Once you reach the line containing "Ge 5.974 5.975 12.743" in the data below, restate each line word for word up to and including the one containing "Ge 3.918 13.869 14.125".

START Data provided

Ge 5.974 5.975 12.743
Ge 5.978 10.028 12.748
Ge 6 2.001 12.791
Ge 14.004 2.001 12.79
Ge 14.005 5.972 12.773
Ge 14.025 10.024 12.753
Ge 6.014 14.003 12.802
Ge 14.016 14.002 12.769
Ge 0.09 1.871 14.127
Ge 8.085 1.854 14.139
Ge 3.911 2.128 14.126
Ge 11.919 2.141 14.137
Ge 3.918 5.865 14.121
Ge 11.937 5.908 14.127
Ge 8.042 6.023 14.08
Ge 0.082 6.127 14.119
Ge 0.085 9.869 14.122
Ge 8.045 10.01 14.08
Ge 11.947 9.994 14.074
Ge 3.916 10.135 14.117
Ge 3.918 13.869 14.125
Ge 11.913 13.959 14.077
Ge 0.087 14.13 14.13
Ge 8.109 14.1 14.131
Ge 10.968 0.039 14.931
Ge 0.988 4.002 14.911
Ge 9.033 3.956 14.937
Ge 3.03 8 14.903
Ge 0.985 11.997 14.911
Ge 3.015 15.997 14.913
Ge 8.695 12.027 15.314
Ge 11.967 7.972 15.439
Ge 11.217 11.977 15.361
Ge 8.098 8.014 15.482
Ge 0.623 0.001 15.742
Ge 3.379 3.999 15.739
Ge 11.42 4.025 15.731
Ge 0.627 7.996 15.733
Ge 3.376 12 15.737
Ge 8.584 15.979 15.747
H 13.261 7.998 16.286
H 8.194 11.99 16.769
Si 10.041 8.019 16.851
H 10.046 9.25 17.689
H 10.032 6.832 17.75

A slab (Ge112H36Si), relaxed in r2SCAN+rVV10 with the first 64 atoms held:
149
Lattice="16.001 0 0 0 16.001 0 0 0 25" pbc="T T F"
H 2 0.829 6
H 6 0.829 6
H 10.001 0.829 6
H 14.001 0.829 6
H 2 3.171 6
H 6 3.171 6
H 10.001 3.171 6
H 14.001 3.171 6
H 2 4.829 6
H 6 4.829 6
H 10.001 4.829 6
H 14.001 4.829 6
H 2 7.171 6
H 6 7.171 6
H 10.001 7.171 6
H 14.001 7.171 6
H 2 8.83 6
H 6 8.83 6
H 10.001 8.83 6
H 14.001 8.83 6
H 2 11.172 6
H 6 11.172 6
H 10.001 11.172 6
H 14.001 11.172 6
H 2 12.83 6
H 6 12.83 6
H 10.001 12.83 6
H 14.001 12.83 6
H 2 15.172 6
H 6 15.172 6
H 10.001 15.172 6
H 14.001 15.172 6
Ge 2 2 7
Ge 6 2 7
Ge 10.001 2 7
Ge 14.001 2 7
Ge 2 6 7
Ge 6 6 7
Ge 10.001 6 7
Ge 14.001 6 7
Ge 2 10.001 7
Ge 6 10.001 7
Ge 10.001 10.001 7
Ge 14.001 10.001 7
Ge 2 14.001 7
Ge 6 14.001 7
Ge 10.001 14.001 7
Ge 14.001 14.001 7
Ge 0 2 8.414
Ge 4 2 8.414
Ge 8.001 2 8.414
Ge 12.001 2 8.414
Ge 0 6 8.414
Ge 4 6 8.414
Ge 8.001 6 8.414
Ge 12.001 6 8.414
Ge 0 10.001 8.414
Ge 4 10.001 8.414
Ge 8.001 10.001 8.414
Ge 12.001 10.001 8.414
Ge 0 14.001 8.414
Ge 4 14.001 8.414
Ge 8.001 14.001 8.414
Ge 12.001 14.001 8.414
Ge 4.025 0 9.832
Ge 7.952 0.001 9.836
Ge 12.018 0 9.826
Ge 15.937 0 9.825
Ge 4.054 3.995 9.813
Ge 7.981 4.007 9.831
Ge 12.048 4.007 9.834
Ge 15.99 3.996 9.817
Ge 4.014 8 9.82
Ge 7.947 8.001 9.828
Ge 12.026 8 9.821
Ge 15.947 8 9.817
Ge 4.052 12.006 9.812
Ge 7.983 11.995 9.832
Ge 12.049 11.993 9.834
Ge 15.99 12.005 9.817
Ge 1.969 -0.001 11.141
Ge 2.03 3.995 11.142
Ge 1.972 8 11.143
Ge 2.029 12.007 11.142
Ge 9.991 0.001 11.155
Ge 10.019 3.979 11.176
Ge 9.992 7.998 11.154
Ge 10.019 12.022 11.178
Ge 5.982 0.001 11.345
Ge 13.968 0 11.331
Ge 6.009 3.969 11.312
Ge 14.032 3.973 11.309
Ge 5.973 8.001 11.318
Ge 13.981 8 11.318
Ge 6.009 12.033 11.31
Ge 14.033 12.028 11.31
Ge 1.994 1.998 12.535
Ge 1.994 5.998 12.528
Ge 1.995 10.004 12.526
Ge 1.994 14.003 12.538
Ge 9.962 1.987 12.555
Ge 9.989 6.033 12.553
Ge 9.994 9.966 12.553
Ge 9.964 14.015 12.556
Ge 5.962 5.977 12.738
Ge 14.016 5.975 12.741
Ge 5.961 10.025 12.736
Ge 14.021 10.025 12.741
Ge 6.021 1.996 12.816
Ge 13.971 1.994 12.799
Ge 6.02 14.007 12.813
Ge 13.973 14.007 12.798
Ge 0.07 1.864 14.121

END Data provided
START Data provided

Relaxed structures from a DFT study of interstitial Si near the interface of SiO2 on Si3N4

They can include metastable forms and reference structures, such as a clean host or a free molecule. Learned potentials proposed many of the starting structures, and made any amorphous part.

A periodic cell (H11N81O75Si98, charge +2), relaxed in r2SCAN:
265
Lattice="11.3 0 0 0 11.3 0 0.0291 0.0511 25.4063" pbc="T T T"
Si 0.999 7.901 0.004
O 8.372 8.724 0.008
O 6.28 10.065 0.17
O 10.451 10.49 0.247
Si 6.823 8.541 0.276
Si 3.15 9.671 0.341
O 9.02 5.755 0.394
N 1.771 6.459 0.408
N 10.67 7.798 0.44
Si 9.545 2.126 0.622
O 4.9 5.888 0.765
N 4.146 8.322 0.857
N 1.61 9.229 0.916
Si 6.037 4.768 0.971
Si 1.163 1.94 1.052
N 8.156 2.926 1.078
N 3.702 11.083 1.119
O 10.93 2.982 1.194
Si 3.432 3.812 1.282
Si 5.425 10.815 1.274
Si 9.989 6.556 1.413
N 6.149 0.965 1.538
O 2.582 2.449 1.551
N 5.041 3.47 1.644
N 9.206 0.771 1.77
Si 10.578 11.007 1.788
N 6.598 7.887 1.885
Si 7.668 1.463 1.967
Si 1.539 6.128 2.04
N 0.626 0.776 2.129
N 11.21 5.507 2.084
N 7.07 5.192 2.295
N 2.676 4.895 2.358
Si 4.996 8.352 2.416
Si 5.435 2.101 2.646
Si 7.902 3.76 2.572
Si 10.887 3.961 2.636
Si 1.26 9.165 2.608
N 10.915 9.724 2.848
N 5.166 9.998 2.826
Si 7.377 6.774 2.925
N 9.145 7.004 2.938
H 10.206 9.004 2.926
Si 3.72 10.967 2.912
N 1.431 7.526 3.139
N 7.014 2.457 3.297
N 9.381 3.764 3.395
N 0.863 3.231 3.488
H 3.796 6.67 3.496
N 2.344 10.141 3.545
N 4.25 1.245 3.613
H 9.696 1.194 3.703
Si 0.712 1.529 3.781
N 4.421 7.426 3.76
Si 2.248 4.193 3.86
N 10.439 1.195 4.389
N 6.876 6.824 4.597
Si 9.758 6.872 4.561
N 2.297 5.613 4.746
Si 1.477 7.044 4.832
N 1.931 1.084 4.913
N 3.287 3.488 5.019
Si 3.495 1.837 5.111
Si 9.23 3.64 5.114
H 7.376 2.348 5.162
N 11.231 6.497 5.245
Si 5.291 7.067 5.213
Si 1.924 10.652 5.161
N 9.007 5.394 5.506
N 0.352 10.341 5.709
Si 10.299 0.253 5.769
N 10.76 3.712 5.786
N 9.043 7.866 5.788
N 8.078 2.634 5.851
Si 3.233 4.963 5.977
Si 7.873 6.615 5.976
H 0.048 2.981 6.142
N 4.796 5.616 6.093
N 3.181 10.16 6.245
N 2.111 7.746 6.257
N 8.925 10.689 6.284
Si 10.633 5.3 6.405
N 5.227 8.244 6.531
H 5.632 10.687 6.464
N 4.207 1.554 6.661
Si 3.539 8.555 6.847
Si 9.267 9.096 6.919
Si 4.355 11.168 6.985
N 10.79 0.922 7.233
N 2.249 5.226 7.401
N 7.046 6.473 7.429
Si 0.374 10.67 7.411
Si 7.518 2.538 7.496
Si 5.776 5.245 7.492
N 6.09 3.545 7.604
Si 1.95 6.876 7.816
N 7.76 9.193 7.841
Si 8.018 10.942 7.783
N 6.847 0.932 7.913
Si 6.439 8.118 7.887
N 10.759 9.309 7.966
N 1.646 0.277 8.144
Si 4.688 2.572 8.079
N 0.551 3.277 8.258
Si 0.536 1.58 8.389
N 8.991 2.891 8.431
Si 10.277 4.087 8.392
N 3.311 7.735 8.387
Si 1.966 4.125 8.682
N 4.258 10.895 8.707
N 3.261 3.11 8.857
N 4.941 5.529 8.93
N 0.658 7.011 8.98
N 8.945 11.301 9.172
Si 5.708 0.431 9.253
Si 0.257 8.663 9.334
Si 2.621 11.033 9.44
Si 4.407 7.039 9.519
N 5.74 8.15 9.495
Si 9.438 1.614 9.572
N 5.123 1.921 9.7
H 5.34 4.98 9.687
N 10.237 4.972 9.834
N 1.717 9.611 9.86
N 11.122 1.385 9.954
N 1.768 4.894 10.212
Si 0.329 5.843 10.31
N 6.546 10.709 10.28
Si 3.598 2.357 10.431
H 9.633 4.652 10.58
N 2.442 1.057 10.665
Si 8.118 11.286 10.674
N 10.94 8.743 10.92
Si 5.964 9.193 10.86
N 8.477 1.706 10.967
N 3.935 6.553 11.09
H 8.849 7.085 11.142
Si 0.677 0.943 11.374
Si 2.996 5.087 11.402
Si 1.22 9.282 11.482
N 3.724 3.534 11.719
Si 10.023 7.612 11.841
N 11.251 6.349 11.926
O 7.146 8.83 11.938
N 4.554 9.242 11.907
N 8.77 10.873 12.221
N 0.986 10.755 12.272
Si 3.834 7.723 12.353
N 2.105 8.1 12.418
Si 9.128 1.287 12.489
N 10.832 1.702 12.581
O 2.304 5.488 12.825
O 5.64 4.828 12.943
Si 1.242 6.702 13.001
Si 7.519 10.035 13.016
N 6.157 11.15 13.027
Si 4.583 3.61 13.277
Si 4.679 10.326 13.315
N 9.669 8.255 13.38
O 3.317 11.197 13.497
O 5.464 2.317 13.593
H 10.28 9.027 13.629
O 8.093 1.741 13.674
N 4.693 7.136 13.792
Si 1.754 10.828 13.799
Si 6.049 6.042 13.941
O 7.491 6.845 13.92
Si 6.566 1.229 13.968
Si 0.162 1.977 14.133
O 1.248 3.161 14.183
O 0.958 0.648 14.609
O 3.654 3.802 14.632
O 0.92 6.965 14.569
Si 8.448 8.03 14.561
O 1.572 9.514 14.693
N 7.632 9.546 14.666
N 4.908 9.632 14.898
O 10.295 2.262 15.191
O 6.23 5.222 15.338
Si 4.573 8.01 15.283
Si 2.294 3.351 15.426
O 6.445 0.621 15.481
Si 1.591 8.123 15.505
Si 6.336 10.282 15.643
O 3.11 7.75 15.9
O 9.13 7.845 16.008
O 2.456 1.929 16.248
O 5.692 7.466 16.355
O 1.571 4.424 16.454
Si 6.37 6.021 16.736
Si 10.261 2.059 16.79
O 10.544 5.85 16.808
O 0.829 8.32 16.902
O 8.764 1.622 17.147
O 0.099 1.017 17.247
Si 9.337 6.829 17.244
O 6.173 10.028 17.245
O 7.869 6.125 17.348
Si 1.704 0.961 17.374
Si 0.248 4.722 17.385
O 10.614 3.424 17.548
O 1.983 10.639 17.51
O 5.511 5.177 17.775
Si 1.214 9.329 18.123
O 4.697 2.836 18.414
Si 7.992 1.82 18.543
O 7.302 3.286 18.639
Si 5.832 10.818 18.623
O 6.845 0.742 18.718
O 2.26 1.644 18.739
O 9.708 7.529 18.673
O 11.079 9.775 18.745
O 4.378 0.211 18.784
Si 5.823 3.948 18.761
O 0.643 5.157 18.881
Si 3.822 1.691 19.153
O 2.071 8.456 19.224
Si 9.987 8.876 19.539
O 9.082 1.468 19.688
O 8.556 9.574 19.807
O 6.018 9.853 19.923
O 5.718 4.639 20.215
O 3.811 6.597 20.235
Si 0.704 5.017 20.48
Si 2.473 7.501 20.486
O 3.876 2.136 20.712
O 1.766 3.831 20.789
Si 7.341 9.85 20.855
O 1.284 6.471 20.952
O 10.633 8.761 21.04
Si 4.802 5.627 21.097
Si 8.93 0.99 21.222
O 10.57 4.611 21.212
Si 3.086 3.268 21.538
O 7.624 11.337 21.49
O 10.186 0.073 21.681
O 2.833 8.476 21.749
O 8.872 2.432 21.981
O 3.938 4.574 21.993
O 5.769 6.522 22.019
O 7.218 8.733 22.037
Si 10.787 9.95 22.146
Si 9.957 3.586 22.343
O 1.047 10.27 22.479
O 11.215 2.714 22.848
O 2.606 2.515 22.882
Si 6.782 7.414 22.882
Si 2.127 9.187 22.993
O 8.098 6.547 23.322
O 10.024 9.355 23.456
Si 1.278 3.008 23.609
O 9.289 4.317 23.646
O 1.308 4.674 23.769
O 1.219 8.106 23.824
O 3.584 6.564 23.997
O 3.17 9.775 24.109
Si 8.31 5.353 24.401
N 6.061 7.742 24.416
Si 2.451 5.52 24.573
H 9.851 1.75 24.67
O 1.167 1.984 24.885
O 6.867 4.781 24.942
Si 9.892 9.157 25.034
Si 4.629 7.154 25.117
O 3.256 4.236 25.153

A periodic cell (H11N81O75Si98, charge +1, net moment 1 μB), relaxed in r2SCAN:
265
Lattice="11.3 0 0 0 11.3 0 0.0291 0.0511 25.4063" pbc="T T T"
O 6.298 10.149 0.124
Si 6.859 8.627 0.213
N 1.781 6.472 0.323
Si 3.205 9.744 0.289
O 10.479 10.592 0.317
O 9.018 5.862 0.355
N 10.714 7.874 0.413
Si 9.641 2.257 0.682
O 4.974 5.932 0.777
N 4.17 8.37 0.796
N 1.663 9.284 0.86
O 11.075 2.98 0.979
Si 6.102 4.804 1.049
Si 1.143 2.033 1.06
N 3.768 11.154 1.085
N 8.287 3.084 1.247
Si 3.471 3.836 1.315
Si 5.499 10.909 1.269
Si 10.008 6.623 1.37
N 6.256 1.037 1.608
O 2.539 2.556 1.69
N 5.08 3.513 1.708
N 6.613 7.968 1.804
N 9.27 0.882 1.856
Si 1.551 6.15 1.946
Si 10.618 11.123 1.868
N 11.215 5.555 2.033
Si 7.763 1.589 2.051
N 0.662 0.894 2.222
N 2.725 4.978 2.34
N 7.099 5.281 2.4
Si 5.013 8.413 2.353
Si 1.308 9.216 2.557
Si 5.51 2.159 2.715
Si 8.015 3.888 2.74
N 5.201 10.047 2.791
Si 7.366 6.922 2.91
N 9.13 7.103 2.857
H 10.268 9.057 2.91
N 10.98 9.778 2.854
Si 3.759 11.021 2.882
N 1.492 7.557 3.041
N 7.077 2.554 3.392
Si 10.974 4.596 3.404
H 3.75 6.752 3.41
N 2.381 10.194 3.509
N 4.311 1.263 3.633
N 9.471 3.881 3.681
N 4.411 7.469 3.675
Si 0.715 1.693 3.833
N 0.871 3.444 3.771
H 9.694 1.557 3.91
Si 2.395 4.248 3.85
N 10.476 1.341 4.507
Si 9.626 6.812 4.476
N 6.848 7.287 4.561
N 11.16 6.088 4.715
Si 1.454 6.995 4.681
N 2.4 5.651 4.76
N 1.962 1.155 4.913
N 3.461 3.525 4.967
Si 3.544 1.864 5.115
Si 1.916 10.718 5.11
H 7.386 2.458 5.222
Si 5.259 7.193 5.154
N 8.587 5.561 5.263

END Data provided

● Exercise response
Ge 5.974 5.975 12.743
Ge 5.978 10.028 12.748
Ge 6 2.001 12.791
Ge 14.004 2.001 12.79
Ge 14.005 5.972 12.773
Ge 14.025 10.024 12.753
Ge 6.014 14.003 12.802
Ge 14.016 14.002 12.769
Ge 0.09 1.871 14.127
Ge 8.085 1.854 14.139
Ge 3.911 2.128 14.126
Ge 11.919 2.141 14.137
Ge 3.918 5.865 14.121
Ge 11.937 5.908 14.127
Ge 8.042 6.023 14.08
Ge 0.082 6.127 14.119
Ge 0.085 9.869 14.122
Ge 8.045 10.01 14.08
Ge 11.947 9.994 14.074
Ge 3.916 10.135 14.117
Ge 3.918 13.869 14.125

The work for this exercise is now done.